Instructions to follow:
From the listing below, set down exactly the lines between the one holding "Heusler MgPd2In; rVV10;" and the one holding "InAl2SbAs2 (Cm); PET-OMat-S", inclusive. No other line is wanted.
[Dataset records Boundary: Start]
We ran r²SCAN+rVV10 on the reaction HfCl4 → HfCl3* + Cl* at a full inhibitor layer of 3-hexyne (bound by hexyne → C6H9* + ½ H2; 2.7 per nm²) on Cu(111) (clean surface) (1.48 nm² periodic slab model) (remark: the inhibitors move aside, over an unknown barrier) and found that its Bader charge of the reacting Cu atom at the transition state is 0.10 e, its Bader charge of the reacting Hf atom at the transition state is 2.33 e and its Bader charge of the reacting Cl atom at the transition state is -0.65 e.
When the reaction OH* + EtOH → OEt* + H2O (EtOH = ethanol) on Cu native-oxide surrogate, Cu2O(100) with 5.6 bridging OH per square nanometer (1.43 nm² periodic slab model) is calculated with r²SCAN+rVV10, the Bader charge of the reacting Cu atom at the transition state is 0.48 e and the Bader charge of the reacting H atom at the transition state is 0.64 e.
[Dataset records Boundary: End]
[Dataset records Boundary: Start]
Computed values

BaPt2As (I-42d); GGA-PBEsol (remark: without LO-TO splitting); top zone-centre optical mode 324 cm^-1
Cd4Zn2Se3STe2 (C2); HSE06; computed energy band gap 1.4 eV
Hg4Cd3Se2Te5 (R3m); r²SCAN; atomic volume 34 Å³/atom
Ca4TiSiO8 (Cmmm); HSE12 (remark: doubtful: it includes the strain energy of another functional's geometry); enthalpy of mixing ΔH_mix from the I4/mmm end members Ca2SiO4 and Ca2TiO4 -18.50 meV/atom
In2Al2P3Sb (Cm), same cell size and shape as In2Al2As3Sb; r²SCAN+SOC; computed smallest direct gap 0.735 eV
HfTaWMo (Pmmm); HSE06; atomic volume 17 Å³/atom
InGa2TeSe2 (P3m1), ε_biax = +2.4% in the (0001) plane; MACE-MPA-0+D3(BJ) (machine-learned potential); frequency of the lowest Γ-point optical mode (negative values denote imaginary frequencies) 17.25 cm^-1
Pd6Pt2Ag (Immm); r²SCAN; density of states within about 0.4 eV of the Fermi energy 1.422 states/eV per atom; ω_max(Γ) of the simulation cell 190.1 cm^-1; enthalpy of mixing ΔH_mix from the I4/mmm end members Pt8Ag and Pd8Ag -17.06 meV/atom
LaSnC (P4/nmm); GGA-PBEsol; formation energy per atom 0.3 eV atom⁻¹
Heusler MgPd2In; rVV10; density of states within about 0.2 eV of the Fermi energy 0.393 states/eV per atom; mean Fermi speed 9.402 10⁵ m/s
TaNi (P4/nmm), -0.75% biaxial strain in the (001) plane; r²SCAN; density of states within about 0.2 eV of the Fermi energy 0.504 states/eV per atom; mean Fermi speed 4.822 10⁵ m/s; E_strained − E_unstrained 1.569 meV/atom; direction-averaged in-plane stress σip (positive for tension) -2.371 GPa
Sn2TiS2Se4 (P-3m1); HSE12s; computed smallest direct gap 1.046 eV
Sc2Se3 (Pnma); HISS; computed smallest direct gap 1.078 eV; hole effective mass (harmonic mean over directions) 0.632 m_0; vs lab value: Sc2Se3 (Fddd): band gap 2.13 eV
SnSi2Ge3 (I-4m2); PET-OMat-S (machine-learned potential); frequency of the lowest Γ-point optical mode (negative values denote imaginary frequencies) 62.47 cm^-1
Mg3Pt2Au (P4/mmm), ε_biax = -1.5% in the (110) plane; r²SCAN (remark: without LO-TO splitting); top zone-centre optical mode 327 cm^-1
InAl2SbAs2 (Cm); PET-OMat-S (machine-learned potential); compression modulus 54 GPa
[Dataset records Boundary: End]
Reply:
Heusler MgPd2In; rVV10; density of states within about 0.2 eV of the Fermi energy 0.393 states/eV per atom; mean Fermi speed 9.402 10⁵ m/s
TaNi (P4/nmm), -0.75% biaxial strain in the (001) plane; r²SCAN; density of states within about 0.2 eV of the Fermi energy 0.504 states/eV per atom; mean Fermi speed 4.822 10⁵ m/s; E_strained − E_unstrained 1.569 meV/atom; direction-averaged in-plane stress σip (positive for tension) -2.371 GPa
Sn2TiS2Se4 (P-3m1); HSE12s; computed smallest direct gap 1.046 eV
Sc2Se3 (Pnma); HISS; computed smallest direct gap 1.078 eV; hole effective mass (harmonic mean over directions) 0.632 m_0; vs lab value: Sc2Se3 (Fddd): band gap 2.13 eV
SnSi2Ge3 (I-4m2); PET-OMat-S (machine-learned potential); frequency of the lowest Γ-point optical mode (negative values denote imaginary frequencies) 62.47 cm^-1
Mg3Pt2Au (P4/mmm), ε_biax = -1.5% in the (110) plane; r²SCAN (remark: without LO-TO splitting); top zone-centre optical mode 327 cm^-1
InAl2SbAs2 (Cm); PET-OMat-S (machine-learned potential); compression modulus 54 GPa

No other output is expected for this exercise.